What you have to do - Of all the lines below, output only those starting at the one with "ML-DFT-r2SCAN run on NiPdCuZn" and ending at the one with "ML-r²SCAN+rVV10 run on MoO₂(001)", both ends included, exactly as written.

[Materials provided — start]

Properties predicted by machine learning for materials that may not exist

Calculations on Sc8Ti3OS4 in R-3m with ML-r2SCAN yield a C11 of 174 GPa.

Predictions of a model fitted to DFT for materials that may not exist.

ML-r2SCAN+U predicts that GaFeNiZnS5 [#2] has an energy of formation of -0.65 eV/atom.
ML-r²SCAN gives Sr3AlAsO7 [I4mm] an energy of formation of -2.71 eV/atom.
Predictions of a model fitted to DFT

ML-DFT-r2SCAN run on Ni₂Pt (#164), (01-11)-oriented surface finished: vacuum work function = 4.99 eV
ML-DFT-r2SCAN run on PtCo₆Al (#225) finished: ΔE_f = -0.12 eV atom⁻¹
ML-r²SCAN+rVV10 run on BaAl₄Te₇ (#31) finished: effective hole mass = 1.13 m₀
ML-DFT-r2SCAN run on Sr₁₄Al₂Ni₂Mo₃ (#166), (11-20)-oriented surface finished: vacuum work function = 2.45 eV
ML-DFT-r2SCAN run on NiPdCuZn (F-43m) finished: predicted band-gap energy = 0.00 eV
ML-DFT-r2SCAN run on Ba(BH4)2 (Pbcn) finished: modulus of rigidity (G) = 8.7 GPa
ML-DFT-r2SCAN run on Ca₃HfSi₂O₉ (#14) finished: high-frequency dielectric constant = 3.11
ML-r²SCAN on a learned potential's paths run on Sr₂Sc₂S₅ (#62), Sr vacancy diffusion, ion charge: 2, path: the easiest finished: diffusion barrier = 1.09 eV
ML-r²SCAN+rVV10 run on MoO₂(001) [P4₂/mnm]/LiI(111) [Fm-3m] stack (remark: this method failed a lab check) finished: work of interfacial separation = 0.85 J m-2
ML-r²SCAN+rVV10 run on FeNi₃(111) [Pm-3m]/NbRu(101) [P4/mmm] stack, fit 3 (remark: this method failed a lab check) finished: work of interfacial separation = 4.63 J m-2
ML-r²SCAN with hybrid band edges run on amorphous Ge1O0.61N0.26 on 4H-SiC (remark: a learned potential made the glass; this method failed a lab check) finished: electron tunneling barrier = -0.18 eV
ML-r²SCAN with HSE06 band edges run on GaN(0001) covered by LaSi (remark: this method failed a lab check) finished: electron injection barrier = 0.42 eV
ML-r²SCAN+rVV10 run on HgTi₂O₅ (#2) (remark: without LO-TO splitting) finished: ω_max(Γ) = 875 cm-1
ML-r²SCAN+rVV10 run on amorphous As₅₀Te₃₈Se₁₂ (remark: a learned potential made the glass) finished: modulus of elasticity = 19.4 GPa
ML-DFT-r2SCAN run on Cu3AlTe4 (P-43m) finished: modulus of rigidity (G) = 13.7 GPa
ML-r²SCAN+D3 run on amorphous S₅₃Ge₃₀As₁₇ (remark: a learned potential made the glass) finished: ΔE_f = -0.17 eV atom⁻¹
Approximate values from a learned model for real and hypothetical materials (not simulated directly).

[ML-r2SCAN+U] NbTiO4 (Imm2): net magnetic moment = 0.054 μB per atom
Fm-3m CaSe(100) covered by C2/m In2Ge2O7(110) by ML-r²SCAN+rVV10 with HSE06 band edges => valence band step from CaSe to In2Ge2O7 -2.77 eV
F-43m GaP(110) covered by I-42d CdSnP2(110) by ML-r²SCAN+rVV10 with HSE06 band edges => valence band step from GaP to CdSnP2 0.05 eV
R3m InSe(0001) covered by P42/mnm GeO2(100), coincidence cell 2 by ML-r²SCAN+rVV10 with HSE06 band edges => valence band step from InSe to GeO2 -3.54 eV
Fm-3m Na2Se(111) covered by Ibam Na3AgO2(001), coincidence cell 2 by ML-r²SCAN+rVV10 with HSE06 band edges => valence band step from Na2Se to Na3AgO2 0.76 eV
R-3m KErTe2(0001) on I4/mmm KrF2(112), fit 2 by ML-r²SCAN+rVV10 with HSE06 band edges (remark: 4f levels left out) => valence band step from KrF2 to KErTe2 3.69 eV
P-3m1 ZrSe2(0001) on Amm2 BaTiO3(100) by ML-r²SCAN+rVV10 with HSE06 band edges => valence band step from BaTiO3 to ZrSe2 0.99 eV
C2/m As2Te3(001) covered by Pca21 CoAsS(010), coincidence cell 2 by ML-r²SCAN+rVV10 with HSE06 band edges => valence band step from As2Te3 to CoAsS -0.75 eV
P21/m Zn3Mo2O9(001) covered by R-3c Ga2O3(01-12) by ML-r²SCAN+rVV10 with HSE06 band edges => valence band step from Zn3Mo2O9 to Ga2O3 -0.48 eV
P63/mmc MoSe2(0001) covered by Pm-3m KMgF3(100) by ML-r²SCAN+rVV10 with HSE06 band edges => valence band step from MoSe2 to KMgF3 -3.81 eV
F-43m CdS(110) covered by Fd-3m C(110) by ML-r²SCAN+rVV10 with HSE06 band edges => valence band step from CdS to C 0.52 eV
R-3c TeO3(10-11) covered by Pnma YF3(111) by ML-r²SCAN+rVV10 with HSE06 band edges => valence band step from TeO3 to YF3 -1.48 eV
R3m MoS2(0001) covered by Fm-3m AgCl(100) by ML-r²SCAN+rVV10 with HSE06 band edges => valence band step from MoS2 to AgCl -0.14 eV
Pnma GeS(100) covered by I-42m Cu2CdSiTe4(001), coincidence cell 2 by ML-r²SCAN+rVV10 with HSE06 band edges => valence band step from GeS to Cu2CdSiTe4 0.55 eV
I-42d CuInS2(110) covered by P21/m HfS3(001) by ML-r²SCAN+rVV10 with HSE06 band edges => valence band step from CuInS2 to HfS3 -1.07 eV
Fd-3m Ge(110) covered by R-3m LiCoO2(10-14), coincidence cell 3 by ML-r²SCAN+rVV10 with HSE06 band edges => valence band step from Ge to LiCoO2 -2.17 eV
Pbca HfO2(010) on I4/mcm BaTe2(112) by ML-r²SCAN+rVV10 with HSE06 band edges => valence band step from BaTe2 to HfO2 -3.89 eV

[Materials provided — finish]

Result for this exercise -
ML-DFT-r2SCAN run on NiPdCuZn (F-43m) finished: predicted band-gap energy = 0.00 eV
ML-DFT-r2SCAN run on Ba(BH4)2 (Pbcn) finished: modulus of rigidity (G) = 8.7 GPa
ML-DFT-r2SCAN run on Ca₃HfSi₂O₉ (#14) finished: high-frequency dielectric constant = 3.11
ML-r²SCAN on a learned potential's paths run on Sr₂Sc₂S₅ (#62), Sr vacancy diffusion, ion charge: 2, path: the easiest finished: diffusion barrier = 1.09 eV
ML-r²SCAN+rVV10 run on MoO₂(001) [P4₂/mnm]/LiI(111) [Fm-3m] stack (remark: this method failed a lab check) finished: work of interfacial separation = 0.85 J m-2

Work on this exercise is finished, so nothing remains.